▶ Goal of the exercise
From the entries below, reproduce exactly the line containing "defects) 1.69 eV \\", the line containing "N_Ge–F_i(0)) 1.30 eV \\", and every line in between, with nothing added.

▶ Extracted records
========
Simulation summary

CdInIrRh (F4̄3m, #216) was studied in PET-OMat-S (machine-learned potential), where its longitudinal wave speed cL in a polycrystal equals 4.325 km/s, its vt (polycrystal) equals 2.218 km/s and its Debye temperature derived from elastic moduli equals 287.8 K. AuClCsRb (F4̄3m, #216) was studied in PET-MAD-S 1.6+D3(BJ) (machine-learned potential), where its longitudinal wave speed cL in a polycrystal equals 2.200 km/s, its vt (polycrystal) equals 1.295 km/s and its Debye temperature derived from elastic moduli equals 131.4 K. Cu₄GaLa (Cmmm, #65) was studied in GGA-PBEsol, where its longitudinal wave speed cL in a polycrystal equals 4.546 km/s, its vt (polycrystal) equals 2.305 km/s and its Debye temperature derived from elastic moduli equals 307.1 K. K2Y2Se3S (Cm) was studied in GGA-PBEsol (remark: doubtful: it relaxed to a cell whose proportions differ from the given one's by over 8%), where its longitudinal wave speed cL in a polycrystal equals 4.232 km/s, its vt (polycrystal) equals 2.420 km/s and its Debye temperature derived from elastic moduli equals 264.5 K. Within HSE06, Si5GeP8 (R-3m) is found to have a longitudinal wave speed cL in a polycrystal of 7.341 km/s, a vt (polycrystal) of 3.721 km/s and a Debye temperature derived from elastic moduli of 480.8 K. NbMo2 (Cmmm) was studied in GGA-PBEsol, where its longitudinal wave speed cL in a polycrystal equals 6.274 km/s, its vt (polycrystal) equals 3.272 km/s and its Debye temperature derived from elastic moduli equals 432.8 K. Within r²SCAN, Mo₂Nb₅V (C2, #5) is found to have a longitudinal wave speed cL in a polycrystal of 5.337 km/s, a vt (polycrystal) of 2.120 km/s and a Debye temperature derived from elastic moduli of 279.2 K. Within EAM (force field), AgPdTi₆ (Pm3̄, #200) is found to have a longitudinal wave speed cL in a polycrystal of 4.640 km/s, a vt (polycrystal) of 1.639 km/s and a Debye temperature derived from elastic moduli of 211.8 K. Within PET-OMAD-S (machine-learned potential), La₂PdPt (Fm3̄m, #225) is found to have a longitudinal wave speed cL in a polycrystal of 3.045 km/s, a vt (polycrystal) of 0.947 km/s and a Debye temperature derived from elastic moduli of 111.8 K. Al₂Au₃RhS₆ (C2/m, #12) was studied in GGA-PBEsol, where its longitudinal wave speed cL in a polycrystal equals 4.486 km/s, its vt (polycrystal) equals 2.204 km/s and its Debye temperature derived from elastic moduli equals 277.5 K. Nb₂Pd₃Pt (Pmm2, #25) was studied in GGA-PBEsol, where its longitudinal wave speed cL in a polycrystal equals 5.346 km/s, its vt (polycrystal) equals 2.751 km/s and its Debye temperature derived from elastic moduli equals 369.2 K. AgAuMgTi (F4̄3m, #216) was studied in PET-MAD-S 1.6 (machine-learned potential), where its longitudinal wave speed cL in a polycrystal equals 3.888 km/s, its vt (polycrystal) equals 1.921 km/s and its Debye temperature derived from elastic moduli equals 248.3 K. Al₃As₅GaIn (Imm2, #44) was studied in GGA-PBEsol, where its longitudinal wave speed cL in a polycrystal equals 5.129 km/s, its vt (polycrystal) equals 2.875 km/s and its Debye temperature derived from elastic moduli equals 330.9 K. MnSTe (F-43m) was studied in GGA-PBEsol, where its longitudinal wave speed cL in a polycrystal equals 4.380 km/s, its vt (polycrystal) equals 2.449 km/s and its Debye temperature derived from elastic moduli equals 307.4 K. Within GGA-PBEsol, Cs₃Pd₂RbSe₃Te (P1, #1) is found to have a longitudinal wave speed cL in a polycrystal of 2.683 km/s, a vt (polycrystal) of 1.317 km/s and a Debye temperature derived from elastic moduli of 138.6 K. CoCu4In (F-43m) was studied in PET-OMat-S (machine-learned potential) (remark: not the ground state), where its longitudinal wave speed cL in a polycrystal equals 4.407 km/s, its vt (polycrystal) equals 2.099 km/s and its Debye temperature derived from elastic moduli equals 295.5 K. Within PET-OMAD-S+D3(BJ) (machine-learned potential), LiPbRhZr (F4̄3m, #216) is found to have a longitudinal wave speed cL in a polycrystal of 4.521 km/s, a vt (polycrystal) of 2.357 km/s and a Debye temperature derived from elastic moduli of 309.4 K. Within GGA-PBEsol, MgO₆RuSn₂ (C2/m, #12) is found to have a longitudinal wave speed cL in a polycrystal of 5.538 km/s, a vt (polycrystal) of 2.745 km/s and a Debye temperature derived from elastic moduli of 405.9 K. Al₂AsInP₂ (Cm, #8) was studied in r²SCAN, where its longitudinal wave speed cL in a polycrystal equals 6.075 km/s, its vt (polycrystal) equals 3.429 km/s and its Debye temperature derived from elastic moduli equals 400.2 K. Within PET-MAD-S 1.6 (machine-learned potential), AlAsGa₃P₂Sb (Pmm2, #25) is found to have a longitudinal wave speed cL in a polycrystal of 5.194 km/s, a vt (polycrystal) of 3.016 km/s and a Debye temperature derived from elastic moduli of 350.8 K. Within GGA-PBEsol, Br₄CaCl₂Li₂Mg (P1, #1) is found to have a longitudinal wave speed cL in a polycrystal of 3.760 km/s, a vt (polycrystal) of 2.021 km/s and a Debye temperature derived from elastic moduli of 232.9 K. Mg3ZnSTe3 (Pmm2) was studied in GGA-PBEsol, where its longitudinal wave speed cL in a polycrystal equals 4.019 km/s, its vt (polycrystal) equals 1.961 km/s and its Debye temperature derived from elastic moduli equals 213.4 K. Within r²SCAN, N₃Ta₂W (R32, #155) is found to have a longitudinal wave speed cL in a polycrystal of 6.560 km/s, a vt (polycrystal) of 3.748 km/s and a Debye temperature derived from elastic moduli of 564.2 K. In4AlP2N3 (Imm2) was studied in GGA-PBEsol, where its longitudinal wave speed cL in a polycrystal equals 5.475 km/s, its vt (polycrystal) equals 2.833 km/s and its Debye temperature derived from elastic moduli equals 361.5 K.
========
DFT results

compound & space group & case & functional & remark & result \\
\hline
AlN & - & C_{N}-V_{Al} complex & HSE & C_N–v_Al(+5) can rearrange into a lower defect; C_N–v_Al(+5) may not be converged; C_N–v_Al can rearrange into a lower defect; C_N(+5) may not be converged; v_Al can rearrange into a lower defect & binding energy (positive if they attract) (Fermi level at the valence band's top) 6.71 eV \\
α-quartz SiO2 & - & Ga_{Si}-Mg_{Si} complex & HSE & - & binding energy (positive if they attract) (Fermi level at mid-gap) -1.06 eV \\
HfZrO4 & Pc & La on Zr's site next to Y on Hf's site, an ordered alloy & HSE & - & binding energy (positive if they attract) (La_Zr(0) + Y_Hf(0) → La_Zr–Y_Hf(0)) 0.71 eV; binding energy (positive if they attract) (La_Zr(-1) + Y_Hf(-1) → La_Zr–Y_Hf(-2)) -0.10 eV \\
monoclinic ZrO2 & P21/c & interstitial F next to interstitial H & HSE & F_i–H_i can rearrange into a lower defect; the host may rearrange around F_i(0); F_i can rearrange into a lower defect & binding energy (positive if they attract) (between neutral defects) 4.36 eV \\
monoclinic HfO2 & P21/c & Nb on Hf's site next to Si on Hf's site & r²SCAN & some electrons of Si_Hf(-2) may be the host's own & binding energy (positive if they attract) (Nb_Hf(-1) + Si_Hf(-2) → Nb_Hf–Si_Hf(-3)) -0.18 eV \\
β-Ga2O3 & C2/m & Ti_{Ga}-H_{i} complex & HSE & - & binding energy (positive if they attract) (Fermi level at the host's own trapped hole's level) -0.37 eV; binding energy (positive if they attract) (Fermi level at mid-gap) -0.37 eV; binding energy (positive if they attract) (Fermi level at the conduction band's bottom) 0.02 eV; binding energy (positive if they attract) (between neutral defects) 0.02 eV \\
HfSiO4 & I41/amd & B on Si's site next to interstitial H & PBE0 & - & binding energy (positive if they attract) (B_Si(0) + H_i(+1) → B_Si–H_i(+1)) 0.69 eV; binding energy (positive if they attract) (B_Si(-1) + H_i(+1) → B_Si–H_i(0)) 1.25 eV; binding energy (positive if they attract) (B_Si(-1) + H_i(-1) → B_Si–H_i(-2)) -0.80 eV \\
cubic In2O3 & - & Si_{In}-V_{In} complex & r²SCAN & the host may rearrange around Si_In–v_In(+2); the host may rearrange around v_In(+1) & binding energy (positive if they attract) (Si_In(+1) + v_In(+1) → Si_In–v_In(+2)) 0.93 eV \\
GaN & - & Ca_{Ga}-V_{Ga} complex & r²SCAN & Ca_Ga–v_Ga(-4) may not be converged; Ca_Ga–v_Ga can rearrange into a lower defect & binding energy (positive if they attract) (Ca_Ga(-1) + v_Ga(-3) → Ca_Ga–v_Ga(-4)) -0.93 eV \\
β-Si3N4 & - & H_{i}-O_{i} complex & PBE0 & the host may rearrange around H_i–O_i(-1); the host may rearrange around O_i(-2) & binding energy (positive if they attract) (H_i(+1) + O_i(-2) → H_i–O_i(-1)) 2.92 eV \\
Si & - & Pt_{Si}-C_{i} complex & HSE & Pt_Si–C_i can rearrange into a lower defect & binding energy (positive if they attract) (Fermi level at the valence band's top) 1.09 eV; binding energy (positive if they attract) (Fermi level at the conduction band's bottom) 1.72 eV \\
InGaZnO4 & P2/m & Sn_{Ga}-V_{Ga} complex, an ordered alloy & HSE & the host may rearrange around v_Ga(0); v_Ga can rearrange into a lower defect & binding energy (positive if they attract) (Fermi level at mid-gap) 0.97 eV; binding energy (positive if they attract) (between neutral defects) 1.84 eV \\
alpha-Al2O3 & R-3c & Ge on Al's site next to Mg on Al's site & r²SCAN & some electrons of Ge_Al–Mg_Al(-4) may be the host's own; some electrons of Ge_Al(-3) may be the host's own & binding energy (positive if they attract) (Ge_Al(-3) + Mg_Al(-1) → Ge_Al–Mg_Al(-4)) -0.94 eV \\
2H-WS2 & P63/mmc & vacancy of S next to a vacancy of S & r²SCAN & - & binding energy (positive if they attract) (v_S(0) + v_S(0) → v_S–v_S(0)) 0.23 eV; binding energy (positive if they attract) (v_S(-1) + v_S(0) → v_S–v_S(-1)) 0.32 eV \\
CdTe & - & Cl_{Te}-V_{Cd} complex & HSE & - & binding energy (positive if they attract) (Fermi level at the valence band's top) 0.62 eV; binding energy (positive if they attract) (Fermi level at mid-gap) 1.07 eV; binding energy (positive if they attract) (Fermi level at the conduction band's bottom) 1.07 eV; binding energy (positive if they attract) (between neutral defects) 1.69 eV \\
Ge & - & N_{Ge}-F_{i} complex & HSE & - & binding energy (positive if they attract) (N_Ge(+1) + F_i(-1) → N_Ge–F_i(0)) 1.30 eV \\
========
▶ Solved exercise
CdTe & - & Cl_{Te}-V_{Cd} complex & HSE & - & binding energy (positive if they attract) (Fermi level at the valence band's top) 0.62 eV; binding energy (positive if they attract) (Fermi level at mid-gap) 1.07 eV; binding energy (positive if they attract) (Fermi level at the conduction band's bottom) 1.07 eV; binding energy (positive if they attract) (between neutral defects) 1.69 eV \\
Ge & - & N_{Ge}-F_{i} complex & HSE & - & binding energy (positive if they attract) (N_Ge(+1) + F_i(-1) → N_Ge–F_i(0)) 1.30 eV \\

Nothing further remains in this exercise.